→ What is expected:
Copy all lines below that use the word "phase".

**** Dataset

Calculated properties

vacant O site at the 180° domain wall lying in the (100) plane of the polar o-phase (Pca2₁) of HfO2, with the tetragonal pattern reversed and the polar layers in register, charge 0, defect at (0.25, 0.75, 0.25) of the non-polar parent's cell, 3-fold O site, one defect per 51 Å² of wall | PBEsol on r²SCAN+rVV10 geometries (remark: not checked against measurements; the wall slides freely from some places) | E_bind (defect–wall, positive when attractive) 0.326 eV
Nb_Ti substitutional defect at the 180° DW on (100) in tetragonal PbTiO3, a and b constrained to SrTiO3 substrate values, total defect charge q = +1, defect at x, y, z = (0.5, 0.5, 0.5) in the non-polar parent phase cell, one per 65 Å² of wall area | r²SCAN+rVV10 (remark: not checked against measurements; uncorrected for its images' field, which can attract the wall) | E_bind (defect–wall, positive when attractive) 0.029 eV | magnitude of ΔE between the domains on either side of the wall 0.000 eV
Si in place of Hf at the 180° domain wall on (010) in polar orthorhombic (Pca21) HfO2, with the tetragonal pattern kept and the polar layers in register, charge 0, defect at (0, 0, 0) of the non-polar parent's cell, one defect per 53 Å² of wall | r²SCAN on r²SCAN+rVV10 geometries (remark: not checked against measurements; the wall slides freely from some places; the wall is held partway through a step, so it depends on the defects' spacing) | E_bind (defect–wall, positive when attractive) 0.898 eV
La_Hf + V_O complex at the (100)-plane 180° domain wall in Pca2₁ orthorhombic HfO2, with the tetragonal pattern reversed and the polar layers in register, charge +1, defect at (0, 0, 0) and (0.25, -0.25, 0.25) of the non-polar parent's cell, 3-fold O site, one defect per 51 Å² of wall | LDA on r²SCAN+rVV10 geometries (remark: not checked against measurements; the defect's form is only metastable; the wall slides freely from some places; uncorrected for its images' field, which can attract the wall) | E_bind (defect–wall, positive when attractive) 1.337 eV
Mn in place of Al at the 180° domain wall on (10-10) in wurtzite AlN, the zigzag inversion boundary IDB*, charge -1, one defect per 93 Å² of wall | HSE06 on r²SCAN+rVV10 geometries (remark: not checked against measurements; uncorrected for its images' field, which can attract the wall) | E_bind (defect–wall, positive when attractive) 0.046 eV | magnitude of ΔE between the domains on either side of the wall 0.000 eV
substitutional Hf_Zr defect at the (110) 180° domain wall of Pca2_1 Hf0.5Zr0.5O2, with the tetragonal pattern reversed and the polar layers in register, cations ordered in planes that alternate along c, charge 0, defect at (0, 0.5, 0.5) of the non-polar parent's cell, one defect per 74 Å² of wall | HSE06 on r²SCAN+rVV10 geometries (remark: not checked against measurements) | E_bind (defect–wall, positive when attractive) 0.006 eV | magnitude of ΔE between the domains on either side of the wall 0.002 eV
H⁺ bound to O at the 180° (010) domain wall in orthorhombic Pca2_1 Hf0.5Zr0.5O2, with the tetragonal pattern reversed and the polar layers in register, which is locally Pbca, cations ordered in planes that alternate along c, charge +1, defect at (0.25, 0.75, 0.25) of the non-polar parent's cell, 3-fold O site, one defect per 53 Å² of wall | r²SCAN on r²SCAN+rVV10 geometries (remark: not checked against measurements; uncorrected for its images' field, which can attract the wall) | E_bind (defect–wall, positive when attractive) 0.019 eV | magnitude of ΔE between the domains on either side of the wall 0.001 eV
Y_Zr + V_O complex at the (010)-plane 180° domain wall in Pca2₁ orthorhombic ZrO2, wall conserving the tetragonal pattern and polar-layer registry, q = +1 complex involving a 3-coordinate O site, at (0, 0, 0) and (0.25, -0.25, 0.25) in the paraelectric parent cell, one per 54 Å² of wall | HSE06 on r²SCAN+rVV10 geometries (remark: not checked against measurements; the defect's form is only metastable; the wall slides freely from some places; uncorrected for its images' field, which can attract the wall) | E_bind (defect–wall, positive when attractive) 0.409 eV
substitutional N_O defect at the (010) 180° domain wall of Pca2_1 HfO2, tetragonal mode preserved across the wall, polar layers in registry, charge state -1, defect at (0.25, 0.75, 0.25) in the nonpolar parent cell, 3-fold coordinated O site, one defect per 106 Å² of wall | HSE06 on r²SCAN+rVV10 geometries (remark: not checked against measurements; uncorrected for its images' field, which can attract the wall) | E_bind (defect–wall, positive when attractive) 0.156 eV | magnitude of ΔE between the domains on either side of the wall 0.003 eV
wurtzite AlN with a nitrogen vacancy at a 180° domain wall on the (21-30) plane, IDB* with kinks 2.5 u.c. apart, migration step = shift of the existing kinks, q = +3, A_wall = 82 Å² per defect | LDA on r²SCAN+rVV10 geometries (remark: not checked against measurements; one structure has almost no gap; uncorrected for its images' field, which can attract the wall) | E_bind (defect–wall, positive when attractive) 0.520 eV | magnitude of ΔE between the domains on either side of the wall 0.000 eV
Mn in place of Ti paired with a vacancy of O at the 180° domain wall on (100) in tetragonal PbTiO3, with a and b clamped to SrTiO3, charge 0, defect at (0.5, 0.5, 0.5) and (0.5, 0.5, 0) of the non-polar parent's cell, one defect per 65 Å² of wall | PBEsol on r²SCAN+rVV10 geometries (remark: not checked against measurements; the defect partly reverses its neighbours; the wall slides freely from some places; the wall is held partway through a step, so it depends on the defects' spacing) | E_bind (defect–wall, positive when attractive) 0.094 eV
substitutional Al_Hf defect at the (110) 180° domain wall of Pca2_1 Hf0.5Zr0.5O2, with the tetragonal pattern reversed and the polar layers in register, cations ordered in planes that alternate along c, charge -1, defect at (0.5, 0.5, 0) of the non-polar parent's cell, one defect per 74 Å² of wall | PBEsol on r²SCAN+rVV10 geometries (remark: not checked against measurements; uncorrected for its images' field, which can attract the wall) | E_bind (defect–wall, positive when attractive) 0.145 eV | magnitude of ΔE between the domains on either side of the wall 0.001 eV
vacancy of O at the head-to-tail 90° domain wall on (101) in tetragonal PbTiO3, q = +2, defect at (x, y, z) = (0.5, 0.5, 0) in the nonpolar parent cell, 1 defect/89 Å² of DW | HSE06 on r²SCAN+rVV10 geometries (remark: not checked against measurements; the periodic cell distorts the wall's potential step; uncorrected for its images' field, which can attract the wall) | E_bind (defect–wall, positive when attractive) 0.182 eV | magnitude of ΔE between the domains on either side of the wall 0.311 eV
Nb in place of Li at the 180° domain wall on (11-20) in R3c LiNbO3, the Y wall, charge +4, defect at (0.25, 0.25, 0.25) of the non-polar parent's rhombohedral cell, one defect per 82 Å² of wall | r²SCAN on r²SCAN+rVV10 geometries (remark: not checked against measurements; a deeper place may be missing; uncorrected for its images' field, which can attract the wall) | E_bind (defect–wall, positive when attractive) 0.080 eV
wurtzite AlN with Mg replacing Al at the 180° domain wall on (10-10), IDB* zigzag inversion boundary, net charge -1 on the defect, defect density on the wall 1 per 185 Å² | LDA on r²SCAN+rVV10 geometries (remark: not checked against measurements; uncorrected for its images' field, which can attract the wall) | E_bind (defect–wall, positive when attractive) 0.090 eV | magnitude of ΔE between the domains on either side of the wall 0.000 eV
substitutional Ti_Zr defect at the (010) 180° domain wall of Pca2_1 ZrO2, opposite tetragonal-mode signs in the two domains, no polar-layer offset (locally Pbca), q = 0, defect at nonpolar parent coordinates (0, 0, 0), 54 Å² of DW per defect | PBEsol on r²SCAN+rVV10 geometries (remark: not checked against measurements) | E_bind (defect–wall, positive when attractive) -0.002 eV | magnitude of ΔE between the domains on either side of the wall 0.000 eV
wurtzite AlN with Sc replacing Al at the 180° domain wall on (10-10), IDB* zigzag inversion boundary, net charge 0 on the defect, defect density on the wall 1 per 93 Å² | HSE06 on r²SCAN+rVV10 geometries (remark: not checked against measurements) | E_bind (defect–wall, positive when attractive) 0.080 eV | magnitude of ΔE between the domains on either side of the wall 0.000 eV
substitutional H_O defect at the (100) 180° domain wall of Pca2_1 HfO2, with the tetragonal pattern reversed and the polar layers in register, charge +1, defect at (0.25, 0.75, 0.25) of the non-polar parent's cell, 3-fold O site, one defect per 51 Å² of wall | PBEsol on r²SCAN+rVV10 geometries (remark: not checked against measurements; the wall slides freely from some places; uncorrected for its images' field, which can attract the wall) | E_bind (defect–wall, positive when attractive) 0.391 eV
substitutional Ti_Hf defect at the (010) 180° domain wall of Pca2_1 HfO2, unflipped tetragonal distortion, zero polar-layer shift across the wall, q = 0, defect at x = 0, y = 0, z = 0 of the nonpolar parent cell, areal density 1/(53 Å²) on the wall | r²SCAN+rVV10 (remark: not checked against measurements) | E_bind (defect–wall, positive when attractive) 0.267 eV | magnitude of ΔE between the domains on either side of the wall 0.001 eV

********

→ Response:
vacant O site at the 180° domain wall lying in the (100) plane of the polar o-phase (Pca2₁) of HfO2, with the tetragonal pattern reversed and the polar layers in register, charge 0, defect at (0.25, 0.75, 0.25) of the non-polar parent's cell, 3-fold O site, one defect per 51 Å² of wall | PBEsol on r²SCAN+rVV10 geometries (remark: not checked against measurements; the wall slides freely from some places) | E_bind (defect–wall, positive when attractive) 0.326 eV
Nb_Ti substitutional defect at the 180° DW on (100) in tetragonal PbTiO3, a and b constrained to SrTiO3 substrate values, total defect charge q = +1, defect at x, y, z = (0.5, 0.5, 0.5) in the non-polar parent phase cell, one per 65 Å² of wall area | r²SCAN+rVV10 (remark: not checked against measurements; uncorrected for its images' field, which can attract the wall) | E_bind (defect–wall, positive when attractive) 0.029 eV | magnitude of ΔE between the domains on either side of the wall 0.000 eV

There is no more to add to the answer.